• [The task]: Search the entries below for the string "coupling" and copy the lines that hold it.

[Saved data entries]

Simulation summary

NaNi(SO4)F (C2/c) was studied in r2SCAN+U, where its bulk modulus equals 75 GPa.

Sc3AlO6 (R-3) was studied in r²SCAN, where its κL along a at 600 K (BTE, r2SCAN) equals 8.52 W m⁻¹ K⁻¹, its r2SCAN lattice thermal conductivity κL in the b direction at 600 K from the phonon Boltzmann equation equals 8.52 W m⁻¹ K⁻¹, its c-axis κ_lat at 600 K from first-principles Boltzmann transport (r²SCAN) equals 7.43 W m⁻¹ K⁻¹, its κ-weighted median phonon MFP (r2SCAN, BTE, 600 K) equals 23.0 nm, its κL (avg., isotopically pure, 600 K, r2SCAN-BTE) equals 8.16 W m⁻¹ K⁻¹ and its four-phonon scattering fraction for heat-carrying modes at 600 K from the Boltzmann transport equation with r2SCAN equals 5.0 %.

Within Boltzmann equation in r2SCAN+rVV10, AgAlTeS (Cc) is found to have an off-diagonal fraction κOD/κL at 300 K (BTE, r2SCAN) of 7.98 %, a r2SCAN Boltzmann-transport lattice thermal conductivity anisotropy (highest/lowest direction) at 300 K of 1.48, a minimum over directions of the lattice thermal conductivity κl at 300 K from r2SCAN Boltzmann transport of 0.88 W m⁻¹ K⁻¹, a ⟨Γ/ω⟩ (phonon BTE, r2SCAN, 300 K) of 3.32 % and a direction-averaged lattice thermal conductivity κL at 300 K from dispersion-corrected r2SCAN of 1.07 W m⁻¹ K⁻¹.

NaCaNdF₆ (101̄1) (P3) was studied in r²SCAN, where its E_surf equals 0.7 J m-2.

Within r2SCAN+rVV10, MnSn₄ (I4/mmm) is found to have a maximum local magnetic moment of 3.68 Bohr magnetons, a magnetic polarization J of 0.32 T, an absolute value of the spin polarization at EF of 18 % and an energetic preference for ferromagnetism over the lowest-lying alternative ordering of 29 meV per magnetic atom.

Sc₂In₂N (R3̄m) was studied in linear response in r2SCAN, where its electron-phonon coupling parameter λel-ph equals 0.47.

Within r²SCAN, RbPd₂Tl₉ (P6/mmm) is found to have a volume per atom of 29 Å³ per atom.

Cs2AgNbSe4 (Fddd) was studied in DD-r2SCANH with spin-orbit coupling, where its computed E_gap equals 3.5 eV.

Pd₃C (R3̄c) was studied in r²SCAN, where its mean imaginary relative permittivity ε″ due to interband transitions in the 800–2500 nm range equals 36.1, its spectrally averaged (700–1350 nm) volume-normalised absorption of a small nanosphere in water equals 6.2 μm² per μm³ and its spectrally averaged (400–700 nm) volume-normalised absorption of a small nanosphere in water equals 17.0 μm² per μm³.

Within r2SCAN+rVV10, BiIn2Te3 (P-3m1) is found to have a volume per atom of 32 Å³ per atom.

LaMoO3 (Pnma) (temperature: 300) was studied in Boltzmann equation in r2SCAN+U (remark: without scattering by spins), where its r2SCAN+U direction-averaged lattice thermal conductivity κL at 300 K equals 5.20 W m⁻¹ K⁻¹, its lattice thermal conductivity along the least conductive direction at 300 K (BTE, r2SCAN+U) equals 5.02 W m⁻¹ K⁻¹ and its lattice thermal conductivity anisotropy κ_max/κ_min at 300 K (r2SCAN+U, BTE) equals 1.07.

Within r²SCAN, ZrNb₂C₂ (Immm) is found to have a volume per atom of 14 Å³ per atom.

• [Solution to the exercise]:
Sc₂In₂N (R3̄m) was studied in linear response in r2SCAN, where its electron-phonon coupling parameter λel-ph equals 0.47.
Cs2AgNbSe4 (Fddd) was studied in DD-r2SCANH with spin-orbit coupling, where its computed E_gap equals 3.5 eV.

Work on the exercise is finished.